What the task asks - Set down all of the entries precisely as they were written.

The input -
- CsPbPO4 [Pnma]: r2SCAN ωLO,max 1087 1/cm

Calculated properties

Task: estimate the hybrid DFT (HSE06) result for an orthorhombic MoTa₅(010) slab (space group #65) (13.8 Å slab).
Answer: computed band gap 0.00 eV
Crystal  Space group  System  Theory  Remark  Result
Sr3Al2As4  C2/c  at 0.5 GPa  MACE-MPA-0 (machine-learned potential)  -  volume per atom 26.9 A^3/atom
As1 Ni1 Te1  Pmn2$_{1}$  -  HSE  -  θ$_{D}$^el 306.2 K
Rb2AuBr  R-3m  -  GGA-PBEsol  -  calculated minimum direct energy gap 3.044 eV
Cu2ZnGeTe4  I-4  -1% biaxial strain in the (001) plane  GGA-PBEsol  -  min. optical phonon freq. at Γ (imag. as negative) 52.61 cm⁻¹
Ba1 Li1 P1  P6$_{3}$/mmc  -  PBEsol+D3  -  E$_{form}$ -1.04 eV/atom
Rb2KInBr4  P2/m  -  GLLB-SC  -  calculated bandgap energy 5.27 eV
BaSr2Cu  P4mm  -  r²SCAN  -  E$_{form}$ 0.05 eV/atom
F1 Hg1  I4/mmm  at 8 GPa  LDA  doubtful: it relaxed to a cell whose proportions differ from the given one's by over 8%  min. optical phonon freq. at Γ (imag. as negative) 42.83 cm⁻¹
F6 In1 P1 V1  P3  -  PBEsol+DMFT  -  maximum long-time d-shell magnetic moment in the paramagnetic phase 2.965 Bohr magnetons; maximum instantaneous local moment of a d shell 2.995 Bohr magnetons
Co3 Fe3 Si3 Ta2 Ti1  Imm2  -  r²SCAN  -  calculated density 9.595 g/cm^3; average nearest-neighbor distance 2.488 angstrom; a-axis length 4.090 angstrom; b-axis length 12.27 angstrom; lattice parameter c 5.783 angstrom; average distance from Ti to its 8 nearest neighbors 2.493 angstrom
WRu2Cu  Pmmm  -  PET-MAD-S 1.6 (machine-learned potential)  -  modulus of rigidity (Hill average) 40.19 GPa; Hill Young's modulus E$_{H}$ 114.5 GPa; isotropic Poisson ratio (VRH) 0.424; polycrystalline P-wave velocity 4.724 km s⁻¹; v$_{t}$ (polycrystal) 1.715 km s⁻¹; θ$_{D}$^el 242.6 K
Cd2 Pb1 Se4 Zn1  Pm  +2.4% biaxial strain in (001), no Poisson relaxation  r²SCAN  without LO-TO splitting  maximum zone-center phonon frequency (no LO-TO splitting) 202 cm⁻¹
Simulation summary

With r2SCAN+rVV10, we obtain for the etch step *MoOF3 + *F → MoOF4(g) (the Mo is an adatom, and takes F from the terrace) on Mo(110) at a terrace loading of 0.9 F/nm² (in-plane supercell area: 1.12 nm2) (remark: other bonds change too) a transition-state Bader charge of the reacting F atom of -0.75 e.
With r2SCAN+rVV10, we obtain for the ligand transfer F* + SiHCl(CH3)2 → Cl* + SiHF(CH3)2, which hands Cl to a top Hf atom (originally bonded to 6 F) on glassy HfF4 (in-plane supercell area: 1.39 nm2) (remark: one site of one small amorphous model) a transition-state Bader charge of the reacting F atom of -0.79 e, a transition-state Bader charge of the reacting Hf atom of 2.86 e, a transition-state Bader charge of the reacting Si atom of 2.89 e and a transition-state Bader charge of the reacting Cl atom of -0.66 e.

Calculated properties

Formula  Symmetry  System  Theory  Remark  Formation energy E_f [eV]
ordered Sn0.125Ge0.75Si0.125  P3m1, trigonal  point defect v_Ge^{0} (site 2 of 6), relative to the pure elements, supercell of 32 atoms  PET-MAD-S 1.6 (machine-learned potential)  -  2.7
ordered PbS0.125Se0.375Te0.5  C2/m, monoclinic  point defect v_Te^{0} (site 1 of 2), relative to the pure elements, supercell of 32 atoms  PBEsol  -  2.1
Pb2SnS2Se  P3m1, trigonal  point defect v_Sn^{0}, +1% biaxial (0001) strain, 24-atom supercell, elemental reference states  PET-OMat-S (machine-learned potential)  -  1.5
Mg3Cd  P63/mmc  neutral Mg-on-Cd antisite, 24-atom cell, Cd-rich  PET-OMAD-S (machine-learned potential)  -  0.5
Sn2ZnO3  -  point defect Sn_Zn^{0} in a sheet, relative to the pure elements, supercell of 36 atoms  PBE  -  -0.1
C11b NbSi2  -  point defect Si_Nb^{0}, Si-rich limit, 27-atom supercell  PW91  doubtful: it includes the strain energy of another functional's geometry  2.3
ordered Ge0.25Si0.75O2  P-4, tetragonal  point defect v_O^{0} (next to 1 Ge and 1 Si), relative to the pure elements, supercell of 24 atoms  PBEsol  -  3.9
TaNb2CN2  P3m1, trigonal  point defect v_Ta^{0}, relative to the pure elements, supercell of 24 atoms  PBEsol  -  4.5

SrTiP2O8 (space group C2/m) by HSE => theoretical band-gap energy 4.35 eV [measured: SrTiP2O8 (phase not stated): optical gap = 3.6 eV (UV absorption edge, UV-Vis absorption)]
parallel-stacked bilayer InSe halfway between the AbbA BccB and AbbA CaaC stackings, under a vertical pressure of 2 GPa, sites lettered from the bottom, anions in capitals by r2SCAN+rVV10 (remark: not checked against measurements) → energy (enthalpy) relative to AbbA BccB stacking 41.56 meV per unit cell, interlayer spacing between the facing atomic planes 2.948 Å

Response for this exercise -
- CsPbPO4 [Pnma]: r2SCAN ωLO,max 1087 1/cm

Calculated properties

Task: estimate the hybrid DFT (HSE06) result for an orthorhombic MoTa₅(010) slab (space group #65) (13.8 Å slab).
Answer: computed band gap 0.00 eV
Crystal  Space group  System  Theory  Remark  Result
Sr3Al2As4  C2/c  at 0.5 GPa  MACE-MPA-0 (machine-learned potential)  -  volume per atom 26.9 A^3/atom
As1 Ni1 Te1  Pmn2$_{1}$  -  HSE  -  θ$_{D}$^el 306.2 K
Rb2AuBr  R-3m  -  GGA-PBEsol  -  calculated minimum direct energy gap 3.044 eV
Cu2ZnGeTe4  I-4  -1% biaxial strain in the (001) plane  GGA-PBEsol  -  min. optical phonon freq. at Γ (imag. as negative) 52.61 cm⁻¹
Ba1 Li1 P1  P6$_{3}$/mmc  -  PBEsol+D3  -  E$_{form}$ -1.04 eV/atom
Rb2KInBr4  P2/m  -  GLLB-SC  -  calculated bandgap energy 5.27 eV
BaSr2Cu  P4mm  -  r²SCAN  -  E$_{form}$ 0.05 eV/atom
F1 Hg1  I4/mmm  at 8 GPa  LDA  doubtful: it relaxed to a cell whose proportions differ from the given one's by over 8%  min. optical phonon freq. at Γ (imag. as negative) 42.83 cm⁻¹
F6 In1 P1 V1  P3  -  PBEsol+DMFT  -  maximum long-time d-shell magnetic moment in the paramagnetic phase 2.965 Bohr magnetons; maximum instantaneous local moment of a d shell 2.995 Bohr magnetons
Co3 Fe3 Si3 Ta2 Ti1  Imm2  -  r²SCAN  -  calculated density 9.595 g/cm^3; average nearest-neighbor distance 2.488 angstrom; a-axis length 4.090 angstrom; b-axis length 12.27 angstrom; lattice parameter c 5.783 angstrom; average distance from Ti to its 8 nearest neighbors 2.493 angstrom
WRu2Cu  Pmmm  -  PET-MAD-S 1.6 (machine-learned potential)  -  modulus of rigidity (Hill average) 40.19 GPa; Hill Young's modulus E$_{H}$ 114.5 GPa; isotropic Poisson ratio (VRH) 0.424; polycrystalline P-wave velocity 4.724 km s⁻¹; v$_{t}$ (polycrystal) 1.715 km s⁻¹; θ$_{D}$^el 242.6 K
Cd2 Pb1 Se4 Zn1  Pm  +2.4% biaxial strain in (001), no Poisson relaxation  r²SCAN  without LO-TO splitting  maximum zone-center phonon frequency (no LO-TO splitting) 202 cm⁻¹
Simulation summary

With r2SCAN+rVV10, we obtain for the etch step *MoOF3 + *F → MoOF4(g) (the Mo is an adatom, and takes F from the terrace) on Mo(110) at a terrace loading of 0.9 F/nm² (in-plane supercell area: 1.12 nm2) (remark: other bonds change too) a transition-state Bader charge of the reacting F atom of -0.75 e.
With r2SCAN+rVV10, we obtain for the ligand transfer F* + SiHCl(CH3)2 → Cl* + SiHF(CH3)2, which hands Cl to a top Hf atom (originally bonded to 6 F) on glassy HfF4 (in-plane supercell area: 1.39 nm2) (remark: one site of one small amorphous model) a transition-state Bader charge of the reacting F atom of -0.79 e, a transition-state Bader charge of the reacting Hf atom of 2.86 e, a transition-state Bader charge of the reacting Si atom of 2.89 e and a transition-state Bader charge of the reacting Cl atom of -0.66 e.

Calculated properties

Formula  Symmetry  System  Theory  Remark  Formation energy E_f [eV]
ordered Sn0.125Ge0.75Si0.125  P3m1, trigonal  point defect v_Ge^{0} (site 2 of 6), relative to the pure elements, supercell of 32 atoms  PET-MAD-S 1.6 (machine-learned potential)  -  2.7
ordered PbS0.125Se0.375Te0.5  C2/m, monoclinic  point defect v_Te^{0} (site 1 of 2), relative to the pure elements, supercell of 32 atoms  PBEsol  -  2.1
Pb2SnS2Se  P3m1, trigonal  point defect v_Sn^{0}, +1% biaxial (0001) strain, 24-atom supercell, elemental reference states  PET-OMat-S (machine-learned potential)  -  1.5
Mg3Cd  P63/mmc  neutral Mg-on-Cd antisite, 24-atom cell, Cd-rich  PET-OMAD-S (machine-learned potential)  -  0.5
Sn2ZnO3  -  point defect Sn_Zn^{0} in a sheet, relative to the pure elements, supercell of 36 atoms  PBE  -  -0.1
C11b NbSi2  -  point defect Si_Nb^{0}, Si-rich limit, 27-atom supercell  PW91  doubtful: it includes the strain energy of another functional's geometry  2.3
ordered Ge0.25Si0.75O2  P-4, tetragonal  point defect v_O^{0} (next to 1 Ge and 1 Si), relative to the pure elements, supercell of 24 atoms  PBEsol  -  3.9
TaNb2CN2  P3m1, trigonal  point defect v_Ta^{0}, relative to the pure elements, supercell of 24 atoms  PBEsol  -  4.5

SrTiP2O8 (space group C2/m) by HSE => theoretical band-gap energy 4.35 eV [measured: SrTiP2O8 (phase not stated): optical gap = 3.6 eV (UV absorption edge, UV-Vis absorption)]
parallel-stacked bilayer InSe halfway between the AbbA BccB and AbbA CaaC stackings, under a vertical pressure of 2 GPa, sites lettered from the bottom, anions in capitals by r2SCAN+rVV10 (remark: not checked against measurements) → energy (enthalpy) relative to AbbA BccB stacking 41.56 meV per unit cell, interlayer spacing between the facing atomic planes 2.948 Å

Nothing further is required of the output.